Task →
Every line of the records below should be restated exactly.

(Saved entries)
Computed values

| Compound | Symmetry | System | observed | Functional | Remark | Result |
|---|---|---|---|---|---|---|
| ZrS2 (zirconium disulfide) | R-3m | - | ZrS2 (P-3m1): band gap = 1.82 eV | rVV10 | - | calculated bandgap 0.77 eV |
| Au2K3CsSb2 | Pm | neutral K self-interstitial, 32-atom cell, from the pure elements | - | vdW-DF3-opt2 | doubtful: it includes the strain energy of another functional's geometry | energy of formation 0.95 eV |
| stannite HgCu2SiTe4 | I-42m | Au replacing Hg, 1 in 5 | - | r2SCAN meta-GGA | - | a-axis length 6.124 angstrom; ⟨d⟩ from the doped site to its 4 NNs 2.735 angstrom; lattice volume change on a per-atom basis -0.947 % |
| NiY2Mg | P4/mmm | neutral Mg self-interstitial, 32-atom cell, from the pure elements | - | HSE06 hybrid DFT | doubtful: it includes the strain energy of another functional's geometry | energy of formation 0.95 eV |
| Nb2Ni2GeSi | P4mm | neutral He interstitial, 24-atom cell | - | SCAN+rVV10 | - | density of states within about 0.4 eV of the Fermi energy 0.607 states/eV per atom |
| ZnSc2Y | P4/mmm | neutral vacancy on the Zn sublattice, 32-atom cell, from the pure elements | - | GGA-PBEsol | - | energy of formation 1.61 eV |
| Bi2Sb2S3Se3 | - | free-standing 2D crystal | - | HSE06 hybrid DFT | doubtful | ionisation energy 5.95 eV |
| NiGe2 | Fm-3m | (311) surface, 8.5 Å film | - | GAM | - | workfunction 4.51 eV |
| La2Hf3O9 | I23 | Sc substituting for Hf, 1 in 6 | - | GGA-PBEsol | - | ΔE_sub 2.51 eV |
| Pt7CuBa4 | Cmm2 | close pair | - | r2SCAN meta-GGA | - | shortest Cu···Cu pair distance d_min 2.839 angstrom |
| CsK2Au2 | Cmc21 | (100) surface, 10.3 Å film | - | r2SCAN+SOC | - | density of states within about 0.2 eV of the Fermi energy 0.514 states/eV per atom |
| CaCuO2 | Cmmm | - | - | WC | doubtful: it includes the strain energy of another functional's geometry | E_form -1.76 eV/atom |
| (001)-oriented Y5AsSb4 surface | I4/mmm | 15.1 Å film | - | DFT-LDA | doubtful: it includes the strain energy of another functional's geometry | surface energy σ 0.76 J/m^2 |
| Pd7Fe5 | C2/m | - | - | GGA-PBEsol | - | V/N 13.5 Å³ per atom |
| BaPdAgSn2 | Cmme | Au substituting for Pd, 1 in 6 | - | HSE06 hybrid DFT | - | density of states within about 0.4 eV of the Fermi energy 0.416 states/eV per atom |
| GeAsSe | C2/m | free-standing 2D crystal, 3 layers | - | DFT-LDA | - | ionisation energy 4.62 eV |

First-principles data

MoWGe4, thin film exposing the (110) face, about 9 Å thick, with V for the outermost Mo
functional: HSE06
calculated band gap: 0.00 eV

HgK2Cs2Sb2 (No. 166), (11-20) surface, 12.2 Å film
functional: HSE06
calculated direct gap Eg,dir: 1.134 eV

Mo3Ge4Si2 (No. 12), gallium-on-germanium substitution (Ga_Ge) (next to 3 Ge, 5 Mo and 2 Si), 1 in 12
functional: r2SCAN+SOC
DOS within ~0.4 eV of EF: 0.226 states/eV per atom

HgMg2S3 (No. 43), (010) surface, 18.2 Å film
functional: r²SCAN
surface energy γ: 0.47 J/m²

Exercise response →
Computed values

| Compound | Symmetry | System | observed | Functional | Remark | Result |
|---|---|---|---|---|---|---|
| ZrS2 (zirconium disulfide) | R-3m | - | ZrS2 (P-3m1): band gap = 1.82 eV | rVV10 | - | calculated bandgap 0.77 eV |
| Au2K3CsSb2 | Pm | neutral K self-interstitial, 32-atom cell, from the pure elements | - | vdW-DF3-opt2 | doubtful: it includes the strain energy of another functional's geometry | energy of formation 0.95 eV |
| stannite HgCu2SiTe4 | I-42m | Au replacing Hg, 1 in 5 | - | r2SCAN meta-GGA | - | a-axis length 6.124 angstrom; ⟨d⟩ from the doped site to its 4 NNs 2.735 angstrom; lattice volume change on a per-atom basis -0.947 % |
| NiY2Mg | P4/mmm | neutral Mg self-interstitial, 32-atom cell, from the pure elements | - | HSE06 hybrid DFT | doubtful: it includes the strain energy of another functional's geometry | energy of formation 0.95 eV |
| Nb2Ni2GeSi | P4mm | neutral He interstitial, 24-atom cell | - | SCAN+rVV10 | - | density of states within about 0.4 eV of the Fermi energy 0.607 states/eV per atom |
| ZnSc2Y | P4/mmm | neutral vacancy on the Zn sublattice, 32-atom cell, from the pure elements | - | GGA-PBEsol | - | energy of formation 1.61 eV |
| Bi2Sb2S3Se3 | - | free-standing 2D crystal | - | HSE06 hybrid DFT | doubtful | ionisation energy 5.95 eV |
| NiGe2 | Fm-3m | (311) surface, 8.5 Å film | - | GAM | - | workfunction 4.51 eV |
| La2Hf3O9 | I23 | Sc substituting for Hf, 1 in 6 | - | GGA-PBEsol | - | ΔE_sub 2.51 eV |
| Pt7CuBa4 | Cmm2 | close pair | - | r2SCAN meta-GGA | - | shortest Cu···Cu pair distance d_min 2.839 angstrom |
| CsK2Au2 | Cmc21 | (100) surface, 10.3 Å film | - | r2SCAN+SOC | - | density of states within about 0.2 eV of the Fermi energy 0.514 states/eV per atom |
| CaCuO2 | Cmmm | - | - | WC | doubtful: it includes the strain energy of another functional's geometry | E_form -1.76 eV/atom |
| (001)-oriented Y5AsSb4 surface | I4/mmm | 15.1 Å film | - | DFT-LDA | doubtful: it includes the strain energy of another functional's geometry | surface energy σ 0.76 J/m^2 |
| Pd7Fe5 | C2/m | - | - | GGA-PBEsol | - | V/N 13.5 Å³ per atom |
| BaPdAgSn2 | Cmme | Au substituting for Pd, 1 in 6 | - | HSE06 hybrid DFT | - | density of states within about 0.4 eV of the Fermi energy 0.416 states/eV per atom |
| GeAsSe | C2/m | free-standing 2D crystal, 3 layers | - | DFT-LDA | - | ionisation energy 4.62 eV |

First-principles data

MoWGe4, thin film exposing the (110) face, about 9 Å thick, with V for the outermost Mo
functional: HSE06
calculated band gap: 0.00 eV

HgK2Cs2Sb2 (No. 166), (11-20) surface, 12.2 Å film
functional: HSE06
calculated direct gap Eg,dir: 1.134 eV

Mo3Ge4Si2 (No. 12), gallium-on-germanium substitution (Ga_Ge) (next to 3 Ge, 5 Mo and 2 Si), 1 in 12
functional: r2SCAN+SOC
DOS within ~0.4 eV of EF: 0.226 states/eV per atom

HgMg2S3 (No. 43), (010) surface, 18.2 Å film
functional: r²SCAN
surface energy γ: 0.47 J/m²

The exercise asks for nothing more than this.